WORK REQUIRED -
Would you copy out only the lines from the one with "Hf2TiNbO; P4/mmm, No." to the end of the records, exactly as they stand?
Top of RECORDS FOR THIS TASK
formula; space group; functional; remark; result
Hf2TiNbO; P4/mmm, No. 123; ML-r2SCAN meta-GGA; -; ωp 4.37 eV
amorphous Si53Sb31Ge16 oxide; -; ML-r²SCAN+rVV10; a learned potential made the glass; mass per unit volume 3.54 g/cm3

# Output of a DFT surrogate for materials that may not exist (not simulated directly)

Sr3CaSc4Pd24 in P-42m; ML-r²SCAN; plasma frequency: 3.32 eV
HgK2GeS4 in Pmn21, no. 31; ML-r²SCAN; static dielectric constant: 9.8
BaZrO3(100) with a Sc5Si3(10-10) overlayer; ML-r2SCAN+rVV10 with HSE06 band edges (remark: this method failed a lab check); electron Schottky barrier: 0.42 eV
CdY2S4(121) slab in Pnma, no. 62, from the bulk band edges; ML-HSE; E_vac − E_VBM: 6.87 eV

crystal, symmetry, functional, result
Y2AuAgGa4, R3, ML-r2SCAN, elastic stiffness constant C13 54 GPa
Mn3Ag20P6, Fm-3m, ML-r2SCAN, electron spin polarisation at εF 0 %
Bottom of RECORDS FOR THIS TASK
TASK RESULT -
Hf2TiNbO; P4/mmm, No. 123; ML-r2SCAN meta-GGA; -; ωp 4.37 eV
amorphous Si53Sb31Ge16 oxide; -; ML-r²SCAN+rVV10; a learned potential made the glass; mass per unit volume 3.54 g/cm3

# Output of a DFT surrogate for materials that may not exist (not simulated directly)

Sr3CaSc4Pd24 in P-42m; ML-r²SCAN; plasma frequency: 3.32 eV
HgK2GeS4 in Pmn21, no. 31; ML-r²SCAN; static dielectric constant: 9.8
BaZrO3(100) with a Sc5Si3(10-10) overlayer; ML-r2SCAN+rVV10 with HSE06 band edges (remark: this method failed a lab check); electron Schottky barrier: 0.42 eV
CdY2S4(121) slab in Pnma, no. 62, from the bulk band edges; ML-HSE; E_vac − E_VBM: 6.87 eV

crystal, symmetry, functional, result
Y2AuAgGa4, R3, ML-r2SCAN, elastic stiffness constant C13 54 GPa
Mn3Ag20P6, Fm-3m, ML-r2SCAN, electron spin polarisation at εF 0 %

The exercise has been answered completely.